From the opening line of the records through the line bearing "Q: What does r2SCAN", set down every line exactly.

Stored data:

● ● ● ● ● ● ●

Calculated properties

Task: estimate the MACE-MPA-0 (machine-learned potential) result for chalcopyrite GeMgP2.
Answer: minimum optical phonon frequency ω_min at the Γ point (imaginary modes negative) 105.0 cm-1

Task: estimate the PET-OMAD-S (machine-learned potential) result for GaAlAsBi (Pmc21).
Answer: minimum optical phonon frequency ω_min at the Γ point (imaginary modes negative) 34.56 cm-1, isotropic average of the lattice thermal conductivity tensor at 300 K 6.823 W m⁻¹ K⁻¹ and Tr(κL)/3 at 300 K with zero isotopic mass variance 6.849 W m⁻¹ K⁻¹

Task: estimate the r2SCAN meta-GGA result for NbO10P2Sb (P4mm, #99).
Answer: direction-averaged optical dielectric constant 3.692, direction-averaged n(0) 1.921 and ne − no 0.016

Q: What does MACE-MPA-0 (machine-learned potential) give for O9PbTi4 (C2, #5)?
A: The minimum optical phonon frequency ω_min at the Γ point (imaginary modes negative) is 15.83 cm-1.

Task: estimate the r2SCAN meta-GGA result for Al4GaPSb4 (R3m, #160) ((0001) biaxial strain, ε = +2%).
Answer: theoretical electronic band gap 0.4 eV

Task: estimate the GGA-PBEsol result for Cs3GaI5K (P1, #1).
Answer: ρ_calc 3.866 g/cc, average distance from each atom to its closest neighbor 3.404 Å, unit-cell parameter a 7.467 Å, unit-cell edge length b 8.821 Å, c 8.911 Å and average nearest-neighbor distance around K (CN = 6) 3.601 Å

Q: What does r2SCAN meta-GGA give for AlMoRu (I4mm, #107)?
A: The unit-cell parameter a is 2.947 Å, the c is 9.796 Å, the ρ_calc is 8.747 g/cc and the average distance from each atom to its closest neighbor is 2.599 Å.

Q: What does r²SCANh give for Al2GaInN4 (Amm2, #38)?
A: The theoretical electronic band gap is 2.8 eV.

Q: What does GGA-PBEsol give for Bi2O2Se (I4/mmm) (+3.6% shear strain between [100] and [001])?
A: The theoretical electronic band gap is 0.5 eV.

Task: estimate the PBEsol+DMFT result for Nb (Fddd).
Answer: largest lasting magnetic moment of any d shell in the paramagnetic regime 0.112 Bohr magnetons, instantaneous d-shell moment (maximum over sites) 1.740 Bohr magnetons and quasiparticle mass renormalization 1.118

Q: What does optB86b-vdW give for MgVPd2 (P4/mmm)?
A: The electronic density of states near the Fermi level (within about 0.2 eV) is 0.752 states/eV per atom.

Q: What does BLYP give for Al2NbRu6Ti3 (C2/m, #12) (remark: doubtful: it includes the strain energy of another functional's geometry)?
A: The enthalpy of formation is -0.7 eV/atom.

● ● ● ● ● ● ●

Response below>
Calculated properties

Task: estimate the MACE-MPA-0 (machine-learned potential) result for chalcopyrite GeMgP2.
Answer: minimum optical phonon frequency ω_min at the Γ point (imaginary modes negative) 105.0 cm-1

Task: estimate the PET-OMAD-S (machine-learned potential) result for GaAlAsBi (Pmc21).
Answer: minimum optical phonon frequency ω_min at the Γ point (imaginary modes negative) 34.56 cm-1, isotropic average of the lattice thermal conductivity tensor at 300 K 6.823 W m⁻¹ K⁻¹ and Tr(κL)/3 at 300 K with zero isotopic mass variance 6.849 W m⁻¹ K⁻¹

Task: estimate the r2SCAN meta-GGA result for NbO10P2Sb (P4mm, #99).
Answer: direction-averaged optical dielectric constant 3.692, direction-averaged n(0) 1.921 and ne − no 0.016

Q: What does MACE-MPA-0 (machine-learned potential) give for O9PbTi4 (C2, #5)?
A: The minimum optical phonon frequency ω_min at the Γ point (imaginary modes negative) is 15.83 cm-1.

Task: estimate the r2SCAN meta-GGA result for Al4GaPSb4 (R3m, #160) ((0001) biaxial strain, ε = +2%).
Answer: theoretical electronic band gap 0.4 eV

Task: estimate the GGA-PBEsol result for Cs3GaI5K (P1, #1).
Answer: ρ_calc 3.866 g/cc, average distance from each atom to its closest neighbor 3.404 Å, unit-cell parameter a 7.467 Å, unit-cell edge length b 8.821 Å, c 8.911 Å and average nearest-neighbor distance around K (CN = 6) 3.601 Å

Q: What does r2SCAN meta-GGA give for AlMoRu (I4mm, #107)?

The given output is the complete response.